* _About this task_
Output the listing exactly, leaving nothing out.

* _Recorded information_

Calculated properties

| Crystal | Space group | Method | Fe atomic magnetic moment μ(Fe) [μB] |
|---|---|---|---|
| Cu3FeCr8Se16 | P-4m2 | r²SCAN | -3.48 |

* _Response to this exercise_
Calculated properties

| Crystal | Space group | Method | Fe atomic magnetic moment μ(Fe) [μB] |
|---|---|---|---|
| Cu3FeCr8Se16 | P-4m2 | r²SCAN | -3.48 |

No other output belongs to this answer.